Return each line below holding the string "engineering".

- - -

Ru in P63/mmc, No. 194, stretched along [0001] with all other stress components relaxed to a constant 4 GPa hydrostatic pressure, stress and strain in excess of their hydrostatic values
functional: r2SCAN
remark: not checked against measurements; in r2SCAN an instability sets in before the peak
ideal tensile strength (ITS, first local maximum in true stress): 56.1 GPa
critical engineering strain εc at peak tensile stress: 17.5 %

NiAl in Pm-3m, under a constant hydrostatic pressure of 8 GPa, in tension along [100], other stresses relaxed, stress and strain counted from the hydrostatic state
functional: RPBE
remark: not checked against measurements; in r2SCAN an instability sets in before the peak
ideal tensile strength (ITS, first local maximum in true stress): 44.7 GPa
critical engineering strain εc at peak tensile stress: 60 %

RuAl in Pm-3m, under a constant hydrostatic tension of 2 GPa, in tension along [111], other stresses relaxed, stress and strain counted from the hydrostatic state
functional: PBEsol
remark: not checked against measurements; in r2SCAN an instability sets in before the peak
ideal tensile strength (ITS, first local maximum in true stress): 23.3 GPa
critical engineering strain εc at peak tensile stress: 17.5 %

Si in Fd-3m, ordered alloy with Al on 1 of 16 Si sites, neutral Si15Al cell of symmetry F-43m, in tension along [111], other stresses relaxed
functional: r2SCAN
remark: not checked against measurements; earlier instabilities weren't tested
ideal tensile strength (ITS, first local maximum in true stress): 20.3 GPa
critical engineering strain εc at peak tensile stress: 18.8 %
relative change in ideal tensile strength (ITS) compared with the undoped material: -4.9 %

fcc Cu Σ5(310)[001] STGB (Te on a host site at the boundary), 0 K tensile test normal to the grain boundary with no lateral cell relaxation, one Te atom for every 0.20 nm² of boundary, 40-site bicrystal model measuring 3.6 Å in its narrowest direction with a boundary every 12 Å
functional: r2SCAN
remark: not checked against measurements; usually a few % past an instability
ideal tensile strength (maximum normal stress): 10.2 GPa

AlN in P63mc, No. 186, wurtzite-type, stretched along [2-1-13] with transverse and shear stresses relaxed to zero
functional: RPBE
remark: the same calculation in r2SCAN missed its lab check
ideal tensile strength (ITS, first local maximum in true stress): 40.3 GPa

Al in Fm-3m, No. 225, tensile loading in the [221] direction, uniaxial stress state
functional: RPBE
remark: the same calculation in r2SCAN missed its lab check
ideal tensile strength (ITS, first local maximum in true stress): 5.21 GPa

InAs in F-43m, No. 216, tensile loading in the [100] direction, uniaxial stress state
functional: RPBE
remark: the same calculation in r2SCAN missed its lab check
ideal tensile strength (ITS, first local maximum in true stress): 11.7 GPa

Ge in Fd-3m, No. 227, ordered alloy with Pb on 1 of 16 Ge sites, F-43m Ge15Pb cell, zero net charge, [111] tensile loading, transverse and shear stresses relaxed
functional: r2SCAN
remark: not checked against measurements; earlier instabilities weren't tested
ideal tensile strength (ITS, first local maximum in true stress): 12.3 GPa
critical engineering strain εc at peak tensile stress: 16.5 %
relative change in ideal tensile strength (ITS) compared with the undoped material: -15.8 %

GaAs in F-43m, No. 216, ordered alloy with Mg on 1 of 8 Ga sites, F-43m Ga7MgAs8 cell, zero net charge, [111] tensile loading, transverse and shear stresses relaxed
functional: RPBE
remark: not checked against measurements; earlier instabilities weren't tested
ideal tensile strength (ITS, first local maximum in true stress): 8.35 GPa
critical engineering strain εc at peak tensile stress: 13.3 %
relative change in ideal tensile strength (ITS) compared with the undoped material: -12.7 %

GaN in P63mc, No. 186, wurtzite-type, stretched along [10-11] with transverse and shear stresses relaxed to zero
functional: r2SCAN
remark: this method missed its lab check
ideal tensile strength (ITS, first local maximum in true stress): 36.7 GPa
σ_ideal/E: 0.142

C in Fd-3m, No. 227, ordered alloy with Sn on 1 of 16 C sites, F-43m C15Sn cell, zero net charge, [111] tensile loading, transverse and shear stresses relaxed
functional: r2SCAN
remark: not checked against measurements; earlier instabilities weren't tested
ideal tensile strength (ITS, first local maximum in true stress): 16.4 GPa
critical engineering strain εc at peak tensile stress: 5.0 %

CoSi2 in Fm-3m, No. 225, fluorite phase, relaxed tensile test along [111], constant confining pressure of 8 GPa, σ and ε referenced to the hydrostatically compressed crystal
functional: PBEsol
remark: not checked against measurements; in r2SCAN an instability sets in before the peak
ideal tensile strength (ITS, first local maximum in true stress): 39.4 GPa
critical engineering strain εc at peak tensile stress: 30 %

InP in F-43m, in tension along [110], other stresses relaxed
functional: r2SCAN
remark: this method missed its lab check
ideal tensile strength (ITS, first local maximum in true stress): 11.5 GPa
σ_ideal/E: 0.125

C at an interstitial site in the Σ3(111)[1-10] symmetric tilt grain boundary of bcc Mo, 0 K tensile test normal to the grain boundary with no lateral cell relaxation, one C atom for every 0.17 nm² of boundary, 30-site bicrystal model measuring 4.5 Å in its narrowest direction with a boundary every 14 Å
functional: r2SCAN
remark: not checked against measurements; a rearranged structure's, as it gave way in part first, so it may depend much on the loading steps; usually a few % past an instability
ideal tensile strength (maximum normal stress): 38.6 GPa

Nb in Im-3m, in tension along [110], other stresses relaxed
functional: PBEsol
remark: the same calculation in r2SCAN missed its lab check; in r2SCAN an instability sets in before the peak
ideal tensile strength (ITS, first local maximum in true stress): 30.1 GPa

fcc Ir Σ5(210)[001] STGB (Th on a host site at the boundary), 0 K tensile test normal to the grain boundary with no lateral cell relaxation, one Th atom for every 0.17 nm² of boundary, 30-site bicrystal model measuring 3.9 Å in its narrowest direction with a boundary every 13 Å
functional: PBEsol
remark: not checked against measurements; usually a few % past an instability
ideal tensile strength (maximum normal stress): 25.2 GPa

MoSi2 in I4/mmm, No. 139, C11b phase, under uniaxial tensile stress along [110]
functional: PBEsol
remark: the same calculation in r2SCAN missed its lab check; in r2SCAN an instability sets in before the peak
ideal tensile strength (ITS, first local maximum in true stress): 41.5 GPa

Si3N4 in P63/m, β-Si3N4-type structure, in tension along [2-1-10], other stresses relaxed
functional: HSE06 on r²SCAN geometries
remark: the same calculation in r2SCAN missed its lab check
theoretical tensile strength (estimated at the strain of the r2SCAN stress peak): 61.6 GPa

SrTiO3 in Pm-3m, No. 221, cubic perovskite structure, in tension along [110], other stresses relaxed
functional: HSE06 on r²SCAN geometries
remark: the same calculation in r2SCAN missed its lab check; in r2SCAN the structure is unstable, or nearly so, even before it's strained; earlier instabilities weren't tested
theoretical tensile strength (estimated at the strain of the r2SCAN stress peak): 60.6 GPa

Au in Fm-3m, No. 225, tensile loading in the [100] direction, uniaxial stress state
functional: PBEsol
remark: the same calculation in r2SCAN missed its lab check; in r2SCAN an instability sets in before the peak
ideal tensile strength (ITS, first local maximum in true stress): 16.7 GPa

CdTe in F-43m, in tension along [100], other stresses relaxed
functional: RPBE
remark: the same calculation in r2SCAN missed its lab check; in r2SCAN an instability sets in before the peak
ideal tensile strength (ITS, first local maximum in true stress): 10.2 GPa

- - -

▶ [REPLY]:
critical engineering strain εc at peak tensile stress: 17.5 %
critical engineering strain εc at peak tensile stress: 60 %
critical engineering strain εc at peak tensile stress: 17.5 %
critical engineering strain εc at peak tensile stress: 18.8 %
critical engineering strain εc at peak tensile stress: 16.5 %
critical engineering strain εc at peak tensile stress: 13.3 %
critical engineering strain εc at peak tensile stress: 5.0 %
critical engineering strain εc at peak tensile stress: 30 %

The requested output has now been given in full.